(REQUIREMENT) Would you please output the records exactly as they appear below?

(DATA PROVIDED)
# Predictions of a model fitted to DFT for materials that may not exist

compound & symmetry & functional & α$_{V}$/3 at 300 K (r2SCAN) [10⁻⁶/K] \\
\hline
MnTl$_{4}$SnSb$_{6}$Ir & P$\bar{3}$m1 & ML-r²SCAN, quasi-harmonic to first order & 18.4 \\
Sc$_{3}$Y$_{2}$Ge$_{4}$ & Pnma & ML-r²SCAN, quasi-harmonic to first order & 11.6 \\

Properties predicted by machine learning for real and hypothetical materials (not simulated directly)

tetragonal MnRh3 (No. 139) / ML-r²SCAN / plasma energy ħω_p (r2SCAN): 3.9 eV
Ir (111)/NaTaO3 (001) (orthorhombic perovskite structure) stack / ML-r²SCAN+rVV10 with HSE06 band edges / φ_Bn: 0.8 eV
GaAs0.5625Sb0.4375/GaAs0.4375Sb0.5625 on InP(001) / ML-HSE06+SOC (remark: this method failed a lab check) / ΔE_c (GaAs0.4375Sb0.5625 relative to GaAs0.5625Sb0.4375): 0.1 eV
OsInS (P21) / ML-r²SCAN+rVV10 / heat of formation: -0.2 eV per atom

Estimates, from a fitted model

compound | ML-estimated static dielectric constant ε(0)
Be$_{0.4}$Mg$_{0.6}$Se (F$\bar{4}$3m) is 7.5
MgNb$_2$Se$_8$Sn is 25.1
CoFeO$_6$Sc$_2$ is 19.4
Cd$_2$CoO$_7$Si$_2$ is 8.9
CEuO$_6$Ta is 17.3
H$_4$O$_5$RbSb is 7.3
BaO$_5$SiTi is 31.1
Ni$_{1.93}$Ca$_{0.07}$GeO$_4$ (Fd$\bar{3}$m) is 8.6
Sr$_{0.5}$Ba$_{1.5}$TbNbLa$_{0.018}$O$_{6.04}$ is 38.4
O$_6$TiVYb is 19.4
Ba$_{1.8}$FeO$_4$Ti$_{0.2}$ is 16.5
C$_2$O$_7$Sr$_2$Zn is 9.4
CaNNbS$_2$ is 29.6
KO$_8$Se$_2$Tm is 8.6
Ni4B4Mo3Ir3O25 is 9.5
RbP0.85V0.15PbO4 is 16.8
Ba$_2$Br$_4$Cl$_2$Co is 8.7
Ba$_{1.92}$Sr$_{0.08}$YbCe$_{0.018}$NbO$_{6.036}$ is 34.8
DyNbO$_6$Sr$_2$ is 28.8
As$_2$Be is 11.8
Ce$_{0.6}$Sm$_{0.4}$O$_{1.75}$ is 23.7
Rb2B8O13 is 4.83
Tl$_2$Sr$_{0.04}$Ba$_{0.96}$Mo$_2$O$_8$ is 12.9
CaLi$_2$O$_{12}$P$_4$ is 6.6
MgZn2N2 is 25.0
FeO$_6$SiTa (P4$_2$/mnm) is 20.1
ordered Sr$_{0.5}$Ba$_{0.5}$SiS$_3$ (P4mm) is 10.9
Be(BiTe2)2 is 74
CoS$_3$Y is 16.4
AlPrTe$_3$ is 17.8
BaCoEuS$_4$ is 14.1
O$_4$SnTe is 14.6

(TASK OUTPUT)
# Predictions of a model fitted to DFT for materials that may not exist

compound & symmetry & functional & α$_{V}$/3 at 300 K (r2SCAN) [10⁻⁶/K] \\
\hline
MnTl$_{4}$SnSb$_{6}$Ir & P$\bar{3}$m1 & ML-r²SCAN, quasi-harmonic to first order & 18.4 \\
Sc$_{3}$Y$_{2}$Ge$_{4}$ & Pnma & ML-r²SCAN, quasi-harmonic to first order & 11.6 \\

Properties predicted by machine learning for real and hypothetical materials (not simulated directly)

tetragonal MnRh3 (No. 139) / ML-r²SCAN / plasma energy ħω_p (r2SCAN): 3.9 eV
Ir (111)/NaTaO3 (001) (orthorhombic perovskite structure) stack / ML-r²SCAN+rVV10 with HSE06 band edges / φ_Bn: 0.8 eV
GaAs0.5625Sb0.4375/GaAs0.4375Sb0.5625 on InP(001) / ML-HSE06+SOC (remark: this method failed a lab check) / ΔE_c (GaAs0.4375Sb0.5625 relative to GaAs0.5625Sb0.4375): 0.1 eV
OsInS (P21) / ML-r²SCAN+rVV10 / heat of formation: -0.2 eV per atom

Estimates, from a fitted model

compound | ML-estimated static dielectric constant ε(0)
Be$_{0.4}$Mg$_{0.6}$Se (F$\bar{4}$3m) is 7.5
MgNb$_2$Se$_8$Sn is 25.1
CoFeO$_6$Sc$_2$ is 19.4
Cd$_2$CoO$_7$Si$_2$ is 8.9
CEuO$_6$Ta is 17.3
H$_4$O$_5$RbSb is 7.3
BaO$_5$SiTi is 31.1
Ni$_{1.93}$Ca$_{0.07}$GeO$_4$ (Fd$\bar{3}$m) is 8.6
Sr$_{0.5}$Ba$_{1.5}$TbNbLa$_{0.018}$O$_{6.04}$ is 38.4
O$_6$TiVYb is 19.4
Ba$_{1.8}$FeO$_4$Ti$_{0.2}$ is 16.5
C$_2$O$_7$Sr$_2$Zn is 9.4
CaNNbS$_2$ is 29.6
KO$_8$Se$_2$Tm is 8.6
Ni4B4Mo3Ir3O25 is 9.5
RbP0.85V0.15PbO4 is 16.8
Ba$_2$Br$_4$Cl$_2$Co is 8.7
Ba$_{1.92}$Sr$_{0.08}$YbCe$_{0.018}$NbO$_{6.036}$ is 34.8
DyNbO$_6$Sr$_2$ is 28.8
As$_2$Be is 11.8
Ce$_{0.6}$Sm$_{0.4}$O$_{1.75}$ is 23.7
Rb2B8O13 is 4.83
Tl$_2$Sr$_{0.04}$Ba$_{0.96}$Mo$_2$O$_8$ is 12.9
CaLi$_2$O$_{12}$P$_4$ is 6.6
MgZn2N2 is 25.0
FeO$_6$SiTa (P4$_2$/mnm) is 20.1
ordered Sr$_{0.5}$Ba$_{0.5}$SiS$_3$ (P4mm) is 10.9
Be(BiTe2)2 is 74
CoS$_3$Y is 16.4
AlPrTe$_3$ is 17.8
BaCoEuS$_4$ is 14.1
O$_4$SnTe is 14.6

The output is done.